Task to complete
Please repeat, unchanged, the lines at the top of the listing below, ending with the one that has "When P4/mbm Hf3Si2(100)".

Extracted data
Surrogate-model predictions

We ran ML-r²SCAN+rVV10 on Sr2NBr(10-11)/LaCuOSe(101) and found that its interfacial work of separation is 0.7 J m⁻².
When P4/mbm Hf3Si2(100) on Im-3m Li(100) is calculated with ML-r²SCAN+rVV10, the interfacial work of separation is 2.1 J m⁻².
When Co2AlSi2(11-20)/Al(100) is calculated with ML-r²SCAN+rVV10, the interfacial work of separation is 2.8 J m⁻².
When Zr3Al3C5(0001)/Ni3Se2(10-11) is calculated with ML-r²SCAN+rVV10, the interfacial work of separation is 2 J m⁻².
When TiAl(101) on a Ti-terminated PbTiO3(100) substrate is calculated with ML-r²SCAN+rVV10 (remark: this method failed a lab check: a work of adhesion's change between two substrates), the interfacial work of separation is 2.2 J m⁻².
We ran ML-r²SCAN+rVV10 on Zn(0001) on a ReB2(10−10) substrate (remark: this method has passed no lab check, and failed one on pairs that react) and found that its interfacial work of separation is 2.8 J m⁻².
When CoSn2(101)/YNi2(100) is calculated with ML-r²SCAN+rVV10, the interfacial work of separation is 2.6 J m⁻².
When Mo2GaC(0001)/Y2Si2O7(010) is calculated with ML-r²SCAN+rVV10 (remark: this method failed a lab check: work of separation), the interfacial work of separation is 1.3 J m⁻².
When P6422 TaSi2(10-11) on Fm-3m Rh(111) is calculated with ML-r²SCAN+rVV10, the interfacial work of separation is 4.8 J m⁻².
When Fm-3m GeTe(111) on F-43m InAs(111)A is calculated with ML-r²SCAN+rVV10, the interfacial work of separation is 0.9 J m⁻².
When Sc5Ge3(10-10)/Pt3Ge2(001) is calculated with ML-r²SCAN+rVV10, the interfacial work of separation is 3.4 J m⁻².
We ran ML-r²SCAN+rVV10 on LiPb(11-20)/TiAl3(101) and found that its interfacial work of separation is 1.7 J m⁻².
When P-6m2 WC(10-10) on Fd-3m Pd13Te3(100) is calculated with ML-r²SCAN+rVV10, the interfacial work of separation is 3.4 J m⁻².
We ran ML-r²SCAN+rVV10 on Pd(110)/V2C(010) and found that its interfacial work of separation is 4.7 J m⁻².
When Fe3Al(100)/InN(10-10) is calculated with ML-r²SCAN+rVV10 (remark: this method failed a lab check: work of separation), the interfacial work of separation is 2.5 J m⁻².
We ran ML-r²SCAN+rVV10 on cubic GaN(110)/BeF2(10-11) and found that its interfacial work of separation is 1 J m⁻².
When Bi(0001)/Sn(110) is calculated with ML-r²SCAN+rVV10, the interfacial work of separation is 0.6 J m⁻².
We ran ML-r²SCAN+rVV10 on NbPd3(001)/tetragonal YSi2(001) and found that its interfacial work of separation is 5 J m⁻².
We ran ML-r²SCAN+rVV10 on P63/mmc Dy(10-10) on Fm-3m YB12(110) and found that its interfacial work of separation is 4.5 J m⁻².
We ran ML-r²SCAN+rVV10 on Zn(0001) on an anatase-type TiO2(001) substrate (remark: this method failed a lab check: a work of adhesion's change between two substrates) and found that its interfacial work of separation is 0.6 J m⁻².
We ran ML-r²SCAN+rVV10 on HfSiS(001)/CaGeN2(001) (remark: this method failed a lab check: work of separation) and found that its interfacial work of separation is 0.7 J m⁻².
When Zr3AlN(001)/CsF(100) is calculated with ML-r²SCAN+rVV10 (remark: this method failed a lab check: work of separation), the interfacial work of separation is 0.7 J m⁻².
We ran ML-r²SCAN+rVV10 on Gd2BiO2(001)/hexagonal Co(10-10) and found that its interfacial work of separation is 3 J m⁻².
When VFeSb(110)/KPrS2(10-14) is calculated with ML-r²SCAN+rVV10, the interfacial work of separation is 1 J m⁻².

Expected answer
Surrogate-model predictions

We ran ML-r²SCAN+rVV10 on Sr2NBr(10-11)/LaCuOSe(101) and found that its interfacial work of separation is 0.7 J m⁻².
When P4/mbm Hf3Si2(100) on Im-3m Li(100) is calculated with ML-r²SCAN+rVV10, the interfacial work of separation is 2.1 J m⁻².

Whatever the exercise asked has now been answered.